**Prompt:**
Give the number of lines in the data that hold the word "Debye", and nothing else.
** Data shown follows **
With DFT (r2SCAN), we obtain for Ta2Si (I4/mcm) a formation enthalpy of -0.60 eV/atom. In experiments on it, the formation enthalpy is -0.4367 eV/atom (tetragonal). With DFT-PBEsol, we obtain for Y3Ni4Pb4 (#71) a formation enthalpy of -0.33 eV/atom. Calculations on Ga4BAs4Sb (#160) with DFT (r2SCAN) yield a cell parameter a of 3.966 Å, a lattice parameter c of 48.81 Å, a density of 5.329 g/cc and a mean nearest-neighbour (NN) spacing of 2.366 Å. With mTASK, we obtain for GdOH (#166) ((0001) in-plane biaxial strain of +3%) a total magnetic moment per atom of 2.33 μ_B/atom. Calculations on TiPtTe4 (#10) (at 1 GPa) with LAK yield a mean density of states in a window of roughly ±0.2 eV centred on EF of 0.482 states/eV per atom. With DFT (r2SCAN), we obtain for MnPtAu2 (#123) (remark: not the ground state) a formation enthalpy of -0.34 eV/atom. Calculations on Lu2AsBi (#129) with SOGGA11 yield a formation enthalpy of -0.94 eV/atom. With DFT (r2SCAN), we obtain for In2Al2NAs3 (#115) a cell parameter a of 3.976 Å, a lattice parameter c of 11.16 Å, a density of 4.919 g/cc and a mean nearest-neighbour (NN) spacing of 2.371 Å.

Calculated properties

According to PBEsol0, rhombohedral NiWF6 (space group #148) has a magnetic moment per atom of 0.00 μB per atom.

{"compound": "tetragonal magnesium platinum silver antimonide (MgPt4AgSb)", "space_group": "P4/mmm", "method": "DFT (PBEsol)", "computed bandgap energy [eV]": 0.00}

DFT results

compound, case, theory, remark, result
reaction Ru(C2H5)Cp(CO)2* → Ru(C2H5)Cp(CO)* + CO* on Ru(0001) precovered with 3.8 NH per nm², simulation cell of 1.59 nm² in the surface plane, optB88-vdW//rev-vdW-DF2, the same calculation in rev-vdW-DF2 missed its lab check on clean surfaces' barriers, "forward barrier E_a,fwd, referenced to the adsorbed reactant 0.37 eV; energy of the activated complex relative to the reactant in the gas phase -1.88 eV; difference in gas-referenced transition-state energy between the covered and clean surfaces (covered − clean) 0.71 eV"
elementary step Mo(CO)₂(NO)* + * → Mo(CO)(NO)* + CO* on Mo(321), -, r2SCAN+rVV10//rev-vdW-DF2, the same calculation in rev-vdW-DF2 missed its lab check; the saddle has no imaginary mode on a rigid slab, "forward barrier E_a,fwd, referenced to the adsorbed reactant 0.55 eV"
the reaction cyclo[C(O)CCHCHCCHCHCH2]* → CCHCHCCHCHCH2CO* on Rh(211), -, optB88-vdW//rev-vdW-DF2, the same calculation in rev-vdW-DF2 missed its lab check, "forward barrier E_a,fwd, referenced to the adsorbed reactant 0.35 eV"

First-principles data

[DFT (PBEsol)] BaIn2Sb in P4mm: Debye characteristic temperature from elastic data = 183.7 K
[DFT (PBEsol)] Mg3Cd2ZnTe6 in P-4m2: Debye characteristic temperature from elastic data = 177.0 K
[r2SCAN meta-GGA] Al6TeO12 in R-3: Debye characteristic temperature from elastic data = 820.2 K
[MACE-MPA-0 (machine-learned potential)] CaAg2SiSe3S in P1: Debye characteristic temperature from elastic data = 164.7 K
[DFT (PBEsol)] RbIrS2 in R-3m: Debye characteristic temperature from elastic data = 305.1 K
[rVV10] Sn2NiF6 in P-3: Debye characteristic temperature from elastic data = 280.1 K
[r2SCAN meta-GGA] W2RuPt in P4/mmm: Debye characteristic temperature from elastic data = 417.7 K
[DFT (PBEsol)] CaLaIn4 in Imm2: Debye characteristic temperature from elastic data = 218.8 K
[DFT (PBEsol)] Cu2IrGa in P4/mmm: Debye characteristic temperature from elastic data = 362.7 K
[DFT (PBEsol)] RbAlBr6 in P1: Debye characteristic temperature from elastic data = 86.77 K
[PET-OMAD-S (machine-learned potential)] BaSrAlNbO6 in F-43m: Debye characteristic temperature from elastic data = 592.2 K
[MACE-MPA-0 (machine-learned potential)] Al3P2As in Cm: Debye characteristic temperature from elastic data = 459.2 K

Simulation summary

clean Ir(111), surface Ir atom (bonded to H and 9 Ir; 0.1 Å above the adsorbate-free surface's top heavy atom) beside the adsorbed product of the step H2O → OH* + H* (H2O dissociates at a bond to H), adsorbed at an areal density of 0.98/nm² by PBEsol ΔSCF on r2SCAN+rVV10 geometries (remark: the product may have lower forms) -> Ir 4f7/2 core-electron binding energy (CEBE) from EF on a scale anchored to one measured line 60.53 eV, Ir 4f7/2 core-level shift with respect to the substrate line -0.28 eV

Calculated properties

Formula, Space group, Theory, Remark, Magnetization M [μ_B/atom]
Y2CdGe2, P4/mbm, DFT (r2SCAN), -, 0.0
Y2MnS4, "Cmc21, no. 36", r2SCAN+rVV10, -, 0.0
Rb2V2O3S2, C2/m, r2SCAN+rVV10, the magnetic order is undecided, 0.2
MgZr2H6, "P-3m1, no. 164", DFT (r2SCAN), -, 0.0
K2NaZn3P3, "P-6m2, no. 187", hybrid DFT (HSE06), -, 0.0
MgMn3As2, "P4/nmm, no. 129", DFT (r2SCAN), -, 0.5
ZnCoO2, "Pna21, no. 33", r2SCAN+U, -, 0.0
YBi2O4Cl, "P4/mmm, no. 123", r2SCANh, -, 0.0
FeTeI, "Pmmn, no. 59", r2SCAN+rVV10, -, 0.0
Cu2ZnTiS4, "Pma2, no. 28", DFT (r2SCAN), -, 0.0
RbMnCl2F, "R3m, no. 160", r2SCAN+rVV10, -, 0.0
barium hexafluoroplumbate(IV), "R-3m, no. 166", DFT (r2SCAN), -, 0.0
NaCu4As2, R-3m, DFT (r2SCAN), -, 0.0
iron(III) tellurate, "Cm, no. 8", r2SCAN+rVV10, -, 0.0
Ba12Ho7AlO24, "P-1, no. 2", hybrid DFT (HSE06), 4f moments left out, 0.0
Fe2Cr2O3F6, "R-3c, no. 167", r2SCAN+U, -, 0.0
GdVRu4Si3, "P4/nmm, no. 129", DFT (r2SCAN), -, 0.0
RbNa(NO3)2, "P-6m2, no. 187", DFT (r2SCAN), -, 0.0
Ag2Se, Cmce, DFT (r2SCAN), -, 0.0
Mg2Si, I4/mcm, DFT (PBE), -, 0.0
Ra2YInO5, P21/m, DFT (r2SCAN), -, 0.0
Li2CdSiS4, Pmn21, r2SCAN+rVV10, -, 0.0
Y3CrO6, "R3, no. 146", r2SCAN+U, -, 0.0
ScAlN2, "P63mc, no. 186", hybrid DFT (HSE06), -, 0.0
** End of Data shown **
**Answer area:**
12